#### TASK TO CARRY OUT
The listing below holds a line with "Rb6B4O9 = 17.4 35.3" and a line with "Within ML-r²SCAN, monoclinic". Reproduce those two lines exactly, plus everything between them.

#### STUDY MATERIAL
※ ※ ※

Estimates, from a fitted model

For each compound: ML-estimated highest phonon frequency [cm⁻¹]; ML-estimated thermal conductivity [W/(m K)]; ML-estimated fusion temperature [K]; ML-estimated bulk modulus [GPa]; ML-estimated volume per atom [Å³]
NiS0.9Se1.1 = 407 4.04 1084 80 16.77
Al3Bi2S7 = 505 1.27 1162 32 23.3
CoBi2O4 = 621 1.88 1264 57 15.21
RbCd2Cl5 = 278 0.78 775 18 27.4
BaAgP2 = 326 1.89 1337 52 23.9
elpasolite K2NaInF6 = 532 2.46 1340 40 15.59
P2FeH6NO8 = 3030 1.59 643 38 9.57
Ce0.96Tb0.04 = 193 8.8 804 21 33.1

Compound  Functional  Remark  Result
Pmmn Cu3Sn(100) on R-3m Ba3As2O8(01-12)  ML-r²SCAN+rVV10 with HSE06 band edges  this method failed a lab check  n-type Schottky barrier 2.26 eV
a-Si₀.₆Y₀.₄OxNy (N/(N+O) = 0.34)  ML-r²SCAN  a learned potential made the glass  energy of formation per atom -2.60 eV per atom
I4/mmm MoSi2(001) on Pnna GeAsSe(001)  ML-r²SCAN+rVV10 with HSE06 band edges  this method failed a lab check  n-type Schottky barrier 0.87 eV
GaN channel with an a-Ge₀.₈Ta₀.₂O₁.₂₈N₀.₅₅ dielectric  ML-r²SCAN with hybrid band edges  a learned potential made the glass; this method failed a lab check  conduction-band offset ΔEc (insulator relative to the semiconductor) 0.99 eV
Compound  Symmetry  Theory  ion-clamped dielectric constant
Be7Ga7Te9MoAs8  P-1  ML-HSE  9.9
Tl2CuVSe4  P63/m  ML-HSE  8.3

Estimates, from a fitted model

For each compound: ML-estimated volume per atom [Å^3]; ML-estimated bulk modulus K [GPa]
K4Ti2Si6TcO20 = 13.6 82
Rb6B4O9 = 17.4 35.3
Sr3YIr2O9 = 13.5 153
Ho3SbS4F6 = 17.8 59
MgH7Zn3NO6 = 10.4 50
Rb2La4Cu4S9 = 23 49.6
monoclinic Ca6Zn7F26 [C2/m] = 13.0 69
BaCoSbO4F = 14.0 83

Within ML-r²SCAN, monoclinic SrSnV2O8 (No. 15) is found to have an average lattice thermal conductivity κL at 300 K without isotope scattering (Boltzmann transport equation, r2SCAN) of 2.09 W/(m·K).

Within ML-r2SCAN+rVV10, Re(0001) on V-ended VB2(0001) (aluminium diboride structure) (remark: this method failed a lab check) is found to have a separation work of 5.88 J m-2.

Within ML-r²SCAN, the (100) surface of RaCaGa4O8 (Imm2) (from the bulk band edges) is found to have an ionization energy of 6.50 eV.

tetragonal SrCaMg2Ni (No. 123) was studied in ML-r²SCAN, where its formation enthalpy equals -0.02 eV/atom.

A fitted model's guesses for possibly hypothetical materials:

ML-HSE06 hybrid DFT run on CeScO3 (Pnma) finished: estimated Eg = 3.8 eV
ML-r2SCAN meta-GGA run on hexagonal Y3Mg3Pd2Au (P-62m, No. 189) finished: plasma frequency ωp = 3.6 eV
an ML model of an optimally tuned hybrid with spin-orbit coupling run on monoclinic MgAsF5 (P2_1/c, No. 14) finished: estimated Eg = 9.1 eV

※ ※ ※

#### SOLUTION TO THIS TASK
Rb6B4O9 = 17.4 35.3
Sr3YIr2O9 = 13.5 153
Ho3SbS4F6 = 17.8 59
MgH7Zn3NO6 = 10.4 50
Rb2La4Cu4S9 = 23 49.6
monoclinic Ca6Zn7F26 [C2/m] = 13.0 69
BaCoSbO4F = 14.0 83

Within ML-r²SCAN, monoclinic SrSnV2O8 (No. 15) is found to have an average lattice thermal conductivity κL at 300 K without isotope scattering (Boltzmann transport equation, r2SCAN) of 2.09 W/(m·K).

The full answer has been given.